:: The task ::
Please count the lines in the entries below that include the word "SevenNet", and give only the number.

:: Recorded data ::
DFT results

Within PBEsol, O substituting for P in CaCu4P2 in R-3m (1 in 8) is found to have a substitutional energy of -0.9 eV.

Y6AsS5 in C2/m was studied in vdW-DF2, where its calculated energy band gap equals 0.0 eV.

Within r²SCAN, a Nb_Sb^{0} center in Ga2Nb5Sb in I4/mcm (32-atom simulation cell, with respect to the elemental phases) is found to have an energy of formation of 2.7 eV.

Within r²SCAN, a (001) slab of Mo6W in I4/mmm (film thickness 11.0 Å) is found to have a near-Fermi-level density of states (DOS, window half-width ≈ 0.2 eV) of 0.838 states/eV per atom.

{"formula": "ZnHg2Cd2Se2S3", "sg": "Cm, no. 8", "xc": "DFT-HSE06", "E_f [eV atom⁻¹]": -0.6}
{"formula": "Fe3Co4Ge2", "sg": "P-3m1", "xc": "DFT-PBEsol", "E_f [eV atom⁻¹]": -0.2}
{"formula": "In2CuNiPd", "sg": "P3m1, no. 156", "xc": "DFT-r2SCAN", "E_f [eV atom⁻¹]": -0.2}
{"formula": "BiIn6Sb2Se3", "sg": "C2/m, no. 12", "xc": "BEEF-vdW", "E_f [eV atom⁻¹]": -0.2}
{"formula": "Zn4AuCa5", "sg": "P4/mmm, no. 123", "xc": "SG4", "remark": "doubtful: it includes the strain energy of another functional's geometry", "E_f [eV atom⁻¹]": -0.3}
{"formula": "Ni7Pt3", "sg": "Pmm2, no. 25", "xc": "DFT-r2SCAN", "E_f [eV atom⁻¹]": 0.0, "measured": "Pt0.3Ni0.7 (alloy, Fm-3m): formation enthalpy -7.811 kJ/mol, or -0.08096 eV/atom (298 K, solid solution, from solid Pt and Ni)"}
{"formula": "In8La2Sr3Ba3", "sg": "I4/mmm, no. 139", "xc": "DFT-HSE06", "E_f [eV atom⁻¹]": -0.5}
{"formula": "ordered SnS0.2Se0.8", "sg": "C2/m, no. 12", "xc": "MS-PBEl", "remark": "doubtful: it includes the strain energy of another functional's geometry", "E_f [eV atom⁻¹]": -0.3}
{"formula": "MnTiSb", "sg": "Pnma, no. 62", "xc": "r²SCAN+rVV10", "remark": "doubtful", "E_f [eV atom⁻¹]": -0.4}
{"formula": "ReSeTe", "sg": "F-43m", "xc": "MACE-MPA-0 (machine-learned potential)", "E_f [eV atom⁻¹]": -0.3}
{"formula": "Ca2H3F", "sg": "Pmc2_1, no. 26", "xc": "SevenNet-l3i5+D3(BJ) (machine-learned potential)", "E_f [eV atom⁻¹]": -1.4}
{"formula": "ordered PtS0.75Se1.25", "sg": "Cm, no. 8", "xc": "rVV10", "E_f [eV atom⁻¹]": -0.4}
{"formula": "Al2Te3", "sg": "I41md", "xc": "DFT-HSE06", "E_f [eV atom⁻¹]": -0.6, "measured": "Al2Te3 (phase not stated): formation enthalpy -319 kJ/mol"}
{"formula": "Zr4InGeN2", "sg": "P-6m2", "xc": "MACE-MPA-0 (machine-learned potential)", "E_f [eV atom⁻¹]": -1.1}
{"formula": "Al7Ni4Pt3", "sg": "P4/mmm, no. 123", "xc": "BLYP", "remark": "doubtful: it includes the strain energy of another functional's geometry", "E_f [eV atom⁻¹]": -0.7}
{"formula": "PtLi2Na2O4", "sg": "Cm, no. 8", "xc": "DFT-HSE06", "E_f [eV atom⁻¹]": -1.2}
{"formula": "Pd2CaPAs", "sg": "I4mm, no. 107", "xc": "DFT-HSE06", "remark": "doubtful: it includes the strain energy of another functional's geometry", "E_f [eV atom⁻¹]": -0.9}
{"formula": "Cs2Rb2OAt2", "sg": "I4/mmm", "xc": "DFT-PBEsol", "E_f [eV atom⁻¹]": -1.3}
{"formula": "Mo3VN4", "sg": "P-6m2, no. 187", "xc": "PET-OMAD-S (machine-learned potential)", "E_f [eV atom⁻¹]": -0.8}
{"formula": "AgHg2AlS4", "sg": "I-42m", "xc": "vdW-DF3-opt1", "remark": "doubtful: it includes the strain energy of another functional's geometry", "E_f [eV atom⁻¹]": -0.5}
{"formula": "SnGeCSi5", "sg": "P222, no. 16", "xc": "DFT-PBEsol", "E_f [eV atom⁻¹]": 0.3}
{"formula": "Ag3TeSe3F", "sg": "R3m", "xc": "SevenNet-0 (machine-learned potential)", "E_f [eV atom⁻¹]": -0.4}
{"formula": "ordered PbS0.5Te0.5", "sg": "R3m, no. 160", "xc": "DFT (LDA)", "remark": "doubtful: it includes the strain energy of another functional's geometry", "E_f [eV atom⁻¹]": -0.4}
{"formula": "Co4TaNb3Si4", "sg": "Pmm2, no. 25", "xc": "DFT-PBEsol", "E_f [eV atom⁻¹]": -0.4}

:: Answer box ::
2